:: Task description ::
Your answer should reproduce every line of the material in which the word "monoclinic" occurs.

....

Simulation summary

crystal & symmetry & system & method & remark & result \\
\hline
monoclinic Sb8Te3 & #12 & point defect N(i)^{0}, periodic cell with 33 atoms & r2SCAN+D4 & - & N(E) within ~0.4 eV of EF 0.212 states/eV per atom \\
monoclinic In4AlP2As3 & #8 & (010) surface, film thickness 8.4 Å & DFT (LDA) & doubtful: it includes the strain energy of another functional's geometry & surface energy 0.73 J m-2 \\
orthorhombic Pd2PtGe2 & #36 & (100) surface, film thickness 5.7 Å & DFT-PBEsol & - & surface energy 1.32 J m-2 \\
tetragonal BaSr3Pd & #107 & - & PET-OMAD-S (machine-learned potential) & - & incompressibility 14 GPa \\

{"formula": "Ba3TiO5 (barium titanium oxide)", "sg": "No. 152", "xc": "HSE06", "enthalpy of formation [eV per atom]": -2.92}
{"formula": "Hf2NbC2 (hafnium niobium carbide)", "sg": "No. 15", "xc": "r²SCAN", "enthalpy of formation [eV per atom]": -0.80}
{"formula": "Yb2ScTaO6 (ytterbium scandium tantalum oxide)", "sg": "No. 146", "xc": "r²SCAN", "enthalpy of formation [eV per atom]": -3.42}
{"formula": "Ba24CuHf5O36", "sg": "P-1", "xc": "r²SCAN0", "enthalpy of formation [eV per atom]": -2.97}
{"formula": "MnTi2O6 (manganese titanium oxide)", "sg": "No. 141", "xc": "r²SCAN", "enthalpy of formation [eV per atom]": -2.84}
{"formula": "Y4As2Te3", "sg": "No. 164", "xc": "r²SCAN+rVV10", "enthalpy of formation [eV per atom]": -1.65}
{"formula": "PmCd2F7", "sg": "I4/m", "xc": "r²SCAN+rVV10", "enthalpy of formation [eV per atom]": -3.28}
{"formula": "In18GeSb6S35", "sg": "No. 6", "xc": "HSEsol", "enthalpy of formation [eV per atom]": -0.52}
{"formula": "As", "sg": "P-3m1", "experiment": "As (yellow): formation enthalpy 14.6 kJ/mol, or 0.151 eV/atom (relative to gray arsenic)", "xc": "r²SCAN+rVV10", "enthalpy of formation [eV per atom]": 0.01}
{"formula": "Mg3KSbTe2", "sg": "No. 186", "xc": "r²SCAN", "enthalpy of formation [eV per atom]": -0.93}
{"formula": "TcAlGe (technetium aluminum germanide)", "sg": "No. 63", "xc": "r²SCAN", "enthalpy of formation [eV per atom]": -0.42}
{"formula": "CsAlAs4 (cesium aluminum arsenide)", "sg": "No. 62", "xc": "HSE06", "enthalpy of formation [eV per atom]": -0.40}
{"formula": "Sc7HfV7O32C", "sg": "No. 8", "xc": "r²SCAN", "enthalpy of formation [eV per atom]": -3.04}
{"formula": "Li2HfCl6", "sg": "R-3", "xc": "r²SCAN+D4", "enthalpy of formation [eV per atom]": -2.17}
{"formula": "TiGe (titanium germanide)", "sg": "No. 62", "xc": "r²SCAN", "enthalpy of formation [eV per atom]": -0.63}
{"formula": "HfTi4N", "sg": "C2/c", "xc": "r²SCAN", "enthalpy of formation [eV per atom]": -0.69}
{"formula": "Ti2V5W2HgCd4", "sg": "P4/mmm", "case": "no spin", "xc": "r²SCAN", "enthalpy of formation [eV per atom]": -0.01}
{"formula": "Ac3Bi2Ga3O12 (actinium bismuth gallium oxide)", "sg": "No. 230", "xc": "r²SCAN", "enthalpy of formation [eV per atom]": -2.50}
{"formula": "Ti4RbGeO2Te2", "sg": "No. 123", "xc": "r²SCAN", "enthalpy of formation [eV per atom]": -1.67}
{"formula": "Ni6ZnGa5 intermetallic", "sg": "No. 187", "xc": "r²SCAN", "enthalpy of formation [eV per atom]": -0.35}
{"formula": "BaPbO2 (barium lead oxide)", "sg": "No. 14", "xc": "r²SCAN", "enthalpy of formation [eV per atom]": -2.06}
{"formula": "chalcopyrite MgGeAs2", "xc": "r²SCAN+rVV10", "enthalpy of formation [eV per atom]": -0.34}
{"formula": "Mg2TeS", "sg": "No. 62", "xc": "r²SCAN", "enthalpy of formation [eV per atom]": -1.29}
{"formula": "Pd5Cd intermetallic", "sg": "No. 12", "xc": "r²SCAN", "enthalpy of formation [eV per atom]": -0.18}
{"formula": "Ho3Sb5O12", "sg": "No. 217", "xc": "r²SCAN", "enthalpy of formation [eV per atom]": -2.44}
{"formula": "Ga3AlO6 (gallium aluminum oxide)", "sg": "No. 33", "xc": "r²SCAN+rVV10", "enthalpy of formation [eV per atom]": -2.44}
{"formula": "La3CBi", "sg": "No. 221", "xc": "r²SCAN+rVV10", "enthalpy of formation [eV per atom]": -0.66}
{"formula": "Hf8O15 (hafnium oxide)", "sg": "No. 1", "xc": "r²SCAN", "enthalpy of formation [eV per atom]": -3.66}
{"formula": "HoCuIn intermetallic", "sg": "No. 189", "xc": "r²SCAN", "enthalpy of formation [eV per atom]": -0.51}
{"formula": "La11AgAl6B60 (lanthanum silver aluminum boride)", "sg": "No. 123", "xc": "r²SCAN", "enthalpy of formation [eV per atom]": -0.57}
{"formula": "Li2AlB2 (lithium aluminum boride)", "sg": "No. 65", "xc": "r²SCAN", "enthalpy of formation [eV per atom]": -0.05}
{"formula": "Mo3Ni11C2 (molybdenum nickel carbide)", "sg": "No. 65", "xc": "r²SCAN", "enthalpy of formation [eV per atom]": 0.18}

....

:: Exercise answer ::
monoclinic Sb8Te3 & #12 & point defect N(i)^{0}, periodic cell with 33 atoms & r2SCAN+D4 & - & N(E) within ~0.4 eV of EF 0.212 states/eV per atom \\
monoclinic In4AlP2As3 & #8 & (010) surface, film thickness 8.4 Å & DFT (LDA) & doubtful: it includes the strain energy of another functional's geometry & surface energy 0.73 J m-2 \\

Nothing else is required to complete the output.